- WORK TO BE COMPLETED
Write out, word for word, only the lines from the one containing "BaAg2P4O12 | 4.20 2.76 13.83 52 334" through the final line of the data.

---------- DATA FOR THE TASK

{"formula": "LaAl2", "sg": "P4332", "xc": "ML-r2SCAN", "shear elastic modulus [GPa]": 46.3}
{"formula": "body-centered cubic Nb(110)/chalcopyrite CuBS₂(103) contact", "xc": "ML-r2SCAN+rVV10 with HSE06 band edges", "remark": "this method failed a lab check", "electron Schottky barrier [eV]": 1.28}
{"formula": "Sc₃PTe₂", "sg": "No. 12", "xc": "ML-PBEsol + spin-orbit coupling", "electrical resistivity at 300 K [μΩ cm]": 39.4}
{"formula": "TiRe on GaN(0001)", "xc": "ML-r2SCAN with HSE06 band edges", "remark": "this method failed a lab check", "electron Schottky barrier [eV]": 0.30}
{"formula": "Mo₂SbN₂", "sg": "No. 11", "xc": "ML-r2SCAN", "formation energy [eV per atom]": -0.33}
{"formula": "SrLa₂SnO₆", "sg": "No. 74", "xc": "ML-r2SCAN", "remark": "without LO-TO splitting", "highest Γ-point phonon frequency [cm⁻¹]": 660}
{"formula": "a-Ge₃Sb₃₆Se₆₁", "xc": "ML-r2SCAN+rVV10", "remark": "a learned potential made the glass", "density [g/cc]": 5.12}
{"formula": "Pb-terminated PbTiO₃(100) with a Pt₃Sn(111) overlayer", "xc": "ML-r2SCAN+rVV10 with HSE06 band edges", "electron Schottky barrier [eV]": 1.79}
{"formula": "NdCo₂Al₈", "sg": "No. 55", "xc": "ML-r2SCAN", "ħω_p [eV]": 2.67}
{"formula": "Sr₃YN₃ (111)", "sg": "No. 63", "case": "from the bulk band edges", "xc": "ML-r2SCAN", "E_vac − E_VBM [eV]": 2.04}
{"formula": "Zr₆MoO₂ (10-11)", "sg": "No. 162", "xc": "ML-RPBE", "RPBE adsorption energy of S [eV]": -3.53}
{"formula": "tetragonal tungsten bronze Sr₃Nb₅O₁₅", "xc": "ML-r2SCAN", "bulk elastic modulus [GPa]": 182}
{"formula": "OsO₂(TeO₃)", "sg": "No. 9", "xc": "ML-r2SCAN", "bulk elastic modulus [GPa]": 62}
{"formula": "Zr₈ON₂", "sg": "No. 12", "case": "neutral vacant O site (Va_O), under oxygen-rich conditions", "xc": "ML-r2SCAN", "formation energy E_f [eV]": 6.09}
{"formula": "Al3FeIr4O16", "sg": "R-3", "xc": "ML-r2SCAN+U+rVV10", "bulk elastic modulus [GPa]": 232}
{"formula": "Pd₃In/a-HfSiO₄", "xc": "ML-r2SCAN", "remark": "a learned potential made the glass", "work of separation W_sep without relaxation [J m⁻²]": 0.56}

- monoclinic Mn₃O₄Ni₂ in P2₁/m, monoclinic: ML-hybrid DFT (HSE06) predicted band-gap energy 1.86 eV
- monolayer h-BN/NbS₂ interface: ML-r2SCAN+rVV10 with HSE06 band edges (remark: this method failed a lab check) n-type SBH 3.93 eV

Estimates, from a fitted model

Columns: ML-estimated band gap E_g [eV]; ML-estimated high-frequency dielectric constant; ML-estimated volume per atom [Å³]; ML-estimated volume modulus [gigapascals]; ML-estimated Debye temperature [K]
MgIn2S0.04Te3.96 | 1.53 7.5 34.4 26.4 167
LaTeF | 1.76 6.8 23.8 71 265
Mg3.99Zn0.01MnS5 (P3m1) | 3.58 5.1 19.14 68 424
Ba3BiCo2O9 | 1.02 5.6 14.35 97 327
Cd0.55Ga4Hg10.45P4Cl16 | 2.92 4.44 27.3 21.9 145
Mg0.9Ca0.1CO3 | 6.86 2.59 9.78 107 641
CsNa2H4Br3O2 | 5.54 2.53 20.0 15.4 182
Na3V2AsS11 | 1.73 5.3 22.5 20.5 238
BiS0.1Se0.9I | 1.33 10.7 31.8 23.2 128
La(TbSe2)3 | 1.49 8.0 25.9 69 235
EuSnAg2Se4 (Ama2, no. 40) | 1.60 8.3 26.2 38.4 161
Cd3Te2MoWO13 | 3.81 4.16 14.40 57 265
Rb2NaErI6 | 3.73 3.40 43.1 12.8 116
Sr0.5Pb0.5La2HgS5 | 2.21 7.1 24.5 60 232
BaAg2P4O12 | 4.20 2.76 13.83 52 334
IrVO4 | 0.88 9.8 10.57 241 481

| Compound | Functional | Remark | Separation work [J/m2] |
|---|---|---|---|
| Ni(111)/Sr$_2$TiO$_4$(001) (K2NiF4 structure) interface | ML-r2SCAN+rVV10 | this method failed a lab check | 1.1 |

--------------------

- ANSWER SECTION
BaAg2P4O12 | 4.20 2.76 13.83 52 334
IrVO4 | 0.88 9.8 10.57 241 481

| Compound | Functional | Remark | Separation work [J/m2] |
|---|---|---|---|
| Ni(111)/Sr$_2$TiO$_4$(001) (K2NiF4 structure) interface | ML-r2SCAN+rVV10 | this method failed a lab check | 1.1 |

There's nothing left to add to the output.